EXERCISE GOAL:
Every record here needs to be written out again exactly.

━━━━

Relaxed point defects in SbGe3Te2 (P3m1)

Each is one defect in a periodic cell, named by the atoms that it adds and removes. Nearby atoms may have rearranged, and its site needn't be the most stable one. Unless it was free, the lattice is the bulk crystal's, which may come from another functional.

P in place of one Ge atom (Ge26PSb9Te18), relaxed in r2SCAN:
54
Lattice="12.2439 0 0 -6.122 10.6036 0 24.4879 14.1381 11.4288" pbc="T T T"
Sb 2.003 3.512 0.088
Sb 6.126 3.532 0.147
Sb 10.247 3.512 0.09
Sb 0.006 7.063 0.119
Sb 4.082 7.073 0.147
Sb 8.169 7.073 0.148
Sb -2.043 10.612 0.119
Sb 2.053 10.61 0.117
Sb 6.125 10.653 0.09
P 12.248 2.359 1.24
Ge 4.06 2.347 1.435
Ge 8.19 2.345 1.434
Ge 2.022 5.877 1.435
Ge 6.125 5.892 1.422
Ge 10.233 5.881 1.433
Ge 0.006 9.428 1.401
Ge 4.085 9.455 1.434
Ge 8.168 9.456 1.433
Te 14.288 8.249 3.964
Te 18.372 8.25 3.976
Te 10.209 8.251 3.967
Te 8.175 11.779 3.976
Te 12.247 11.784 3.964
Te 16.32 11.779 3.961
Te 6.126 15.328 3.976
Te 10.208 15.319 3.979
Te 14.29 15.32 3.976
Ge 12.248 7.064 5.437
Ge 16.33 7.073 5.446
Ge 20.411 7.072 5.447
Ge 10.201 10.609 5.437
Ge 14.299 10.612 5.427
Ge 18.366 10.606 5.441
Ge 8.168 14.142 5.447
Ge 12.25 14.14 5.446
Ge 16.327 14.137 5.441
Te 18.37 12.962 7.834
Te 22.451 12.958 7.823
Te 26.536 12.957 7.825
Te 16.336 16.498 7.824
Te 20.407 16.498 7.823
Te 24.495 16.498 7.8
Te 14.293 20.036 7.824
Te 18.372 20.032 7.843
Te 22.449 20.037 7.825
Ge 20.41 11.786 9.343
Ge 24.493 11.776 9.326
Ge 28.575 11.785 9.348
Ge 18.372 15.317 9.343
Ge 22.455 15.32 9.313
Ge 26.534 15.316 9.316
Ge 16.341 18.86 9.322
Ge 20.405 18.858 9.326
Ge 24.491 18.855 9.316

P in place of one Sb atom (Ge27PSb8Te18), relaxed in r2SCAN:
54
Lattice="12.2439 0 0 -6.122 10.6036 0 24.4879 14.1381 11.4288" pbc="T T T"
Sb 2.04 3.499 0.13
Sb 6.122 3.535 0.126
Sb 10.204 3.499 0.13
Sb 0 7.069 0.127
Sb 4.112 7.088 0.13
Sb 8.132 7.088 0.13
Sb -2.072 10.621 0.13
Sb 2.072 10.621 0.13
P 6.122 10.604 0.252
Ge 12.244 2.15 1.329
Ge 4.26 9.529 1.329
Ge 7.984 9.529 1.329
Ge 4.088 2.36 1.428
Ge 8.156 2.36 1.428
Ge 2.045 5.889 1.408
Ge 6.122 5.883 1.428
Ge 10.199 5.889 1.408
Ge 0 9.43 1.408
Te 18.366 8.262 3.94
Te 8.15 11.774 3.94
Te 16.338 11.774 3.94
Te 10.201 8.249 3.96
Te 14.287 8.249 3.96
Te 12.244 11.779 3.959
Te 6.122 15.313 3.96
Te 10.201 15.318 3.959
Te 14.287 15.318 3.959
Ge 12.244 7.069 5.427
Ge 16.33 7.074 5.428
Ge 20.402 7.074 5.428
Ge 10.197 10.605 5.428
Ge 14.291 10.605 5.428
Ge 18.366 10.604 5.432
Ge 8.161 14.132 5.428
Ge 12.244 14.138 5.433
Ge 16.327 14.132 5.428
Te 18.366 12.961 7.826
Te 22.448 12.961 7.829
Te 26.527 12.961 7.829
Te 16.317 16.49 7.834
Te 20.415 16.49 7.834
Te 24.488 16.493 7.829
Te 14.285 20.029 7.826
Te 18.366 20.039 7.834
Te 22.446 20.029 7.826
Ge 20.406 11.781 9.331
Ge 24.488 11.762 9.34
Ge 28.57 11.781 9.331
Ge 18.366 15.312 9.343
Ge 22.43 15.326 9.34
Ge 26.545 15.326 9.34
Ge 16.321 18.853 9.343
Ge 20.41 18.853 9.343
Ge 24.488 18.852 9.331

P in place of one Te atom (Ge27PSb9Te17), relaxed in r2SCAN:
54
Lattice="12.2439 0 0 -6.122 10.6036 0 24.4879 14.1381 11.4288" pbc="T T T"
Sb 2.043 3.536 0.13
Sb 10.201 3.536 0.13
Sb 6.122 3.554 0.148
Sb 0 7.09 0.106
Sb 4.098 7.06 0.148
Sb 8.146 7.06 0.148
Sb -2.022 10.593 0.106
Sb 2.022 10.593 0.106
Sb 6.122 10.6 0.13
Ge 4.086 2.349 1.4
Ge 8.158 2.349 1.4
Ge 12.244 2.356 1.405
Ge 2.037 5.898 1.4
Ge 6.122 5.891 1.444
Ge 10.207 5.898 1.4
Ge 0 9.425 1.431
Ge 4.073 9.425 1.4
Ge 8.171 9.425 1.4
Te 10.199 8.245 3.969
Te 14.289 8.245 3.969
Te 18.366 8.265 4.017
Te 8.162 11.782 3.979
Te 12.244 11.786 3.969
Te 16.326 11.782 3.979
Te 6.122 15.316 3.979
Te 10.188 15.307 4.017
Te 14.3 15.307 4.017
Ge 12.244 7.068 5.438
Ge 10.202 10.604 5.438
Ge 14.286 10.604 5.438
Ge 16.317 7.074 5.476
Ge 20.415 7.074 5.476
Ge 18.366 10.633 5.49
Ge 8.137 14.123 5.49
Ge 12.244 14.129 5.476
Ge 16.351 14.123 5.49
Te 22.409 12.962 7.81
Te 26.567 12.962 7.81
Te 16.342 16.46 7.81
Te 20.39 16.46 7.81
Te 24.488 16.494 7.827
Te 18.366 20.029 7.824
Te 14.263 20.061 7.81
Te 22.469 20.061 7.81
P 18.366 12.96 7.859
Ge 20.145 11.932 9.17
Ge 28.83 11.932 9.17
Ge 18.366 15.015 9.17
Ge 24.488 11.783 9.326
Ge 22.43 15.306 9.309
Ge 26.546 15.306 9.309
Ge 16.324 18.85 9.326
Ge 20.407 18.85 9.326
Ge 24.488 18.87 9.309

━━━━

WRITTEN SOLUTION:
Relaxed point defects in SbGe3Te2 (P3m1)

Each is one defect in a periodic cell, named by the atoms that it adds and removes. Nearby atoms may have rearranged, and its site needn't be the most stable one. Unless it was free, the lattice is the bulk crystal's, which may come from another functional.

P in place of one Ge atom (Ge26PSb9Te18), relaxed in r2SCAN:
54
Lattice="12.2439 0 0 -6.122 10.6036 0 24.4879 14.1381 11.4288" pbc="T T T"
Sb 2.003 3.512 0.088
Sb 6.126 3.532 0.147
Sb 10.247 3.512 0.09
Sb 0.006 7.063 0.119
Sb 4.082 7.073 0.147
Sb 8.169 7.073 0.148
Sb -2.043 10.612 0.119
Sb 2.053 10.61 0.117
Sb 6.125 10.653 0.09
P 12.248 2.359 1.24
Ge 4.06 2.347 1.435
Ge 8.19 2.345 1.434
Ge 2.022 5.877 1.435
Ge 6.125 5.892 1.422
Ge 10.233 5.881 1.433
Ge 0.006 9.428 1.401
Ge 4.085 9.455 1.434
Ge 8.168 9.456 1.433
Te 14.288 8.249 3.964
Te 18.372 8.25 3.976
Te 10.209 8.251 3.967
Te 8.175 11.779 3.976
Te 12.247 11.784 3.964
Te 16.32 11.779 3.961
Te 6.126 15.328 3.976
Te 10.208 15.319 3.979
Te 14.29 15.32 3.976
Ge 12.248 7.064 5.437
Ge 16.33 7.073 5.446
Ge 20.411 7.072 5.447
Ge 10.201 10.609 5.437
Ge 14.299 10.612 5.427
Ge 18.366 10.606 5.441
Ge 8.168 14.142 5.447
Ge 12.25 14.14 5.446
Ge 16.327 14.137 5.441
Te 18.37 12.962 7.834
Te 22.451 12.958 7.823
Te 26.536 12.957 7.825
Te 16.336 16.498 7.824
Te 20.407 16.498 7.823
Te 24.495 16.498 7.8
Te 14.293 20.036 7.824
Te 18.372 20.032 7.843
Te 22.449 20.037 7.825
Ge 20.41 11.786 9.343
Ge 24.493 11.776 9.326
Ge 28.575 11.785 9.348
Ge 18.372 15.317 9.343
Ge 22.455 15.32 9.313
Ge 26.534 15.316 9.316
Ge 16.341 18.86 9.322
Ge 20.405 18.858 9.326
Ge 24.491 18.855 9.316

P in place of one Sb atom (Ge27PSb8Te18), relaxed in r2SCAN:
54
Lattice="12.2439 0 0 -6.122 10.6036 0 24.4879 14.1381 11.4288" pbc="T T T"
Sb 2.04 3.499 0.13
Sb 6.122 3.535 0.126
Sb 10.204 3.499 0.13
Sb 0 7.069 0.127
Sb 4.112 7.088 0.13
Sb 8.132 7.088 0.13
Sb -2.072 10.621 0.13
Sb 2.072 10.621 0.13
P 6.122 10.604 0.252
Ge 12.244 2.15 1.329
Ge 4.26 9.529 1.329
Ge 7.984 9.529 1.329
Ge 4.088 2.36 1.428
Ge 8.156 2.36 1.428
Ge 2.045 5.889 1.408
Ge 6.122 5.883 1.428
Ge 10.199 5.889 1.408
Ge 0 9.43 1.408
Te 18.366 8.262 3.94
Te 8.15 11.774 3.94
Te 16.338 11.774 3.94
Te 10.201 8.249 3.96
Te 14.287 8.249 3.96
Te 12.244 11.779 3.959
Te 6.122 15.313 3.96
Te 10.201 15.318 3.959
Te 14.287 15.318 3.959
Ge 12.244 7.069 5.427
Ge 16.33 7.074 5.428
Ge 20.402 7.074 5.428
Ge 10.197 10.605 5.428
Ge 14.291 10.605 5.428
Ge 18.366 10.604 5.432
Ge 8.161 14.132 5.428
Ge 12.244 14.138 5.433
Ge 16.327 14.132 5.428
Te 18.366 12.961 7.826
Te 22.448 12.961 7.829
Te 26.527 12.961 7.829
Te 16.317 16.49 7.834
Te 20.415 16.49 7.834
Te 24.488 16.493 7.829
Te 14.285 20.029 7.826
Te 18.366 20.039 7.834
Te 22.446 20.029 7.826
Ge 20.406 11.781 9.331
Ge 24.488 11.762 9.34
Ge 28.57 11.781 9.331
Ge 18.366 15.312 9.343
Ge 22.43 15.326 9.34
Ge 26.545 15.326 9.34
Ge 16.321 18.853 9.343
Ge 20.41 18.853 9.343
Ge 24.488 18.852 9.331

P in place of one Te atom (Ge27PSb9Te17), relaxed in r2SCAN:
54
Lattice="12.2439 0 0 -6.122 10.6036 0 24.4879 14.1381 11.4288" pbc="T T T"
Sb 2.043 3.536 0.13
Sb 10.201 3.536 0.13
Sb 6.122 3.554 0.148
Sb 0 7.09 0.106
Sb 4.098 7.06 0.148
Sb 8.146 7.06 0.148
Sb -2.022 10.593 0.106
Sb 2.022 10.593 0.106
Sb 6.122 10.6 0.13
Ge 4.086 2.349 1.4
Ge 8.158 2.349 1.4
Ge 12.244 2.356 1.405
Ge 2.037 5.898 1.4
Ge 6.122 5.891 1.444
Ge 10.207 5.898 1.4
Ge 0 9.425 1.431
Ge 4.073 9.425 1.4
Ge 8.171 9.425 1.4
Te 10.199 8.245 3.969
Te 14.289 8.245 3.969
Te 18.366 8.265 4.017
Te 8.162 11.782 3.979
Te 12.244 11.786 3.969
Te 16.326 11.782 3.979
Te 6.122 15.316 3.979
Te 10.188 15.307 4.017
Te 14.3 15.307 4.017
Ge 12.244 7.068 5.438
Ge 10.202 10.604 5.438
Ge 14.286 10.604 5.438
Ge 16.317 7.074 5.476
Ge 20.415 7.074 5.476
Ge 18.366 10.633 5.49
Ge 8.137 14.123 5.49
Ge 12.244 14.129 5.476
Ge 16.351 14.123 5.49
Te 22.409 12.962 7.81
Te 26.567 12.962 7.81
Te 16.342 16.46 7.81
Te 20.39 16.46 7.81
Te 24.488 16.494 7.827
Te 18.366 20.029 7.824
Te 14.263 20.061 7.81
Te 22.469 20.061 7.81
P 18.366 12.96 7.859
Ge 20.145 11.932 9.17
Ge 28.83 11.932 9.17
Ge 18.366 15.015 9.17
Ge 24.488 11.783 9.326
Ge 22.43 15.306 9.309
Ge 26.546 15.306 9.309
Ge 16.324 18.85 9.326
Ge 20.407 18.85 9.326
Ge 24.488 18.87 9.309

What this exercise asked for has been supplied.